__WHAT YOU HAVE TO DO__. Gather all lines with "shared" from the records.

Extracted records:

<<<<

{"formula": "Ag₂CdO₄", "sg": "I4₁/a", "case": "Li_Cd", "xc": "r²SCAN with HSE06 band edges", "transition level ε(+1/-1) measured from the VBM [eV]": 0.65, "transition level ε(+1/-1) measured down from the CBM [eV]": 1.50}
{"formula": "Si₂Se", "sg": "Cmcm", "case": "V_Si, Wyckoff 4c, x = 0, y = 0.6, z = 0.25, in the chemical potential limit that most favors the defect", "xc": "r²SCAN+rVV10 with HSE06 band edges", "defect formation energy of the +1 charge state for EF at the valence band edge [eV]": 2.73, "defect formation energy of the 0 charge state for EF at the valence band edge [eV]": 2.32, "defect formation energy of the -1 charge state for EF at the valence band edge [eV]": 3.16, "defect formation energy of the -2 charge state for EF at the valence band edge [eV]": 3.69}
{"formula": "chalcopyrite magnesium silicon arsenide", "case": "V_Si", "xc": "r²SCAN with HSE06 band edges", "remark": "further charges may be stable", "transition level ε(+2/+1) measured from the VBM [eV]": 0.45, "transition level ε(+2/+1) measured down from the CBM [eV]": 1.36, "transition level ε(+1/0) measured from the VBM [eV]": 0.58, "transition level ε(+1/0) measured down from the CBM [eV]": 1.23}
{"formula": "YMo₀.₅Mn₀.₅B₄", "sg": "Pbam", "case": "substitutionally disordered alloy", "xc": "r²SCAN", "heat of mixing [meV/atom]": 19.9, "symmetric Margules parameter W [eV per shared site]": 0.477, "ρ [g/cm^3]": 5.65, "excess volume over the linear Vegard interpolation between end members [%]": 0.3}
{"formula": "C-type yttrium(III) oxide", "case": "nearest-neighbor Ge_Y–Hf_Y pair", "xc": "r²SCAN", "binding energy for (Ge_Y–Hf_Y)•• from Ge_Y• + Hf_Y• (positive = bound) [eV]": -0.09, "binding energy for (Ge_Y–Hf_Y)× from Ge_Y′ + Hf_Y• (positive = bound) [eV]": 0.60}
{"formula": "MgCd₂ZnTe₄", "sg": "I4̄", "case": "(001) surface, terminated by a half layer of CdZn over 2 Te, from the bulk band edges", "xc": "HSE06", "electron affinity χ [eV]": 3.94}
{"formula": "palmierite-type tribarium phosphate", "case": "V_Ba, Wyck. 6c, x/a = 0, y/b = 0, z/c = 0.21", "xc": "r²SCAN with HSE06 band edges", "zero-phonon energy for electron capture at a centre of charge -1 [eV]": 5.38, "lattice relaxation energy for electron capture by the -1 charge state [eV]": 1.62, "average phonon energy for electron capture in charge state -1 [meV]": 72, "classical electron capture barrier for charge state -1 [eV]": 2.19, "PL peak position for radiative electron capture by the -1 charge state [eV]": 3.76, "emission FWHM at 300 K for electron capture in charge state -1 [eV]": 0.86}
{"formula": "CsNb₄Br₁₁", "sg": "Pmma", "case": "Hᵢ", "xc": "r²SCAN+rVV10 with HSE06 band edges", "transition level ε(+1/0) measured from the VBM [eV]": 0.18, "transition level ε(+1/0) measured down from the CBM [eV]": 0.92}
{"formula": "LiTlNd₂Mo₄O₁₆", "sg": "C2/c", "case": "Pb_Tl, optimal growth conditions for forming the defect", "xc": "r²SCAN with HSE06 band edges", "remark": "further charges may be stable; Its formation energy is below zero at every Fermi level, so either the crystal takes up this defect in bulk, or a competing phase that would limit it isn't listed", "formation energy for EF in the middle of the band gap [eV]": -0.82}
{"formula": "barium orthotitanate", "sg": "P2₁/c", "case": "Cl_O, 4e site (0.14, 0.68, 0.64)", "xc": "r²SCAN with HSE06 band edges", "remark": "further charges may be stable", "zero-phonon energy for hole capture at a centre of charge 0 [eV]": 4.35, "Franck–Condon shift for hole capture at charge 0 [eV]": 1.26, "average phonon energy for hole capture in charge state 0 [meV]": 51, "classical barrier for nonradiative hole capture in charge state 0 [eV]": 1.88, "PL peak position for radiative hole capture by the 0 charge state [eV]": 3.08, "PL band width W(300 K) for hole capture by the 0 state [eV]": 0.69}
{"formula": "La3Co2Sn7", "sg": "Cmmm", "case": "(010) surface, ending in LaSn over 2 Sn", "xc": "r²SCAN", "electron work function [eV]": 3.23}
{"formula": "Y0.75Mg0.25B2", "sg": "P6/mmm", "case": "random alloy", "xc": "r²SCAN", "heat of mixing [meV/atom]": 22.2, "symmetric Margules parameter W [eV per shared site]": 0.355, "ρ [g/cm^3]": 4.51, "excess volume over the linear Vegard interpolation between end members [%]": 1.2}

>>>>

__RESULT OF THE TASK__.
{"formula": "YMo₀.₅Mn₀.₅B₄", "sg": "Pbam", "case": "substitutionally disordered alloy", "xc": "r²SCAN", "heat of mixing [meV/atom]": 19.9, "symmetric Margules parameter W [eV per shared site]": 0.477, "ρ [g/cm^3]": 5.65, "excess volume over the linear Vegard interpolation between end members [%]": 0.3}
{"formula": "Y0.75Mg0.25B2", "sg": "P6/mmm", "case": "random alloy", "xc": "r²SCAN", "heat of mixing [meV/atom]": 22.2, "symmetric Margules parameter W [eV per shared site]": 0.355, "ρ [g/cm^3]": 4.51, "excess volume over the linear Vegard interpolation between end members [%]": 1.2}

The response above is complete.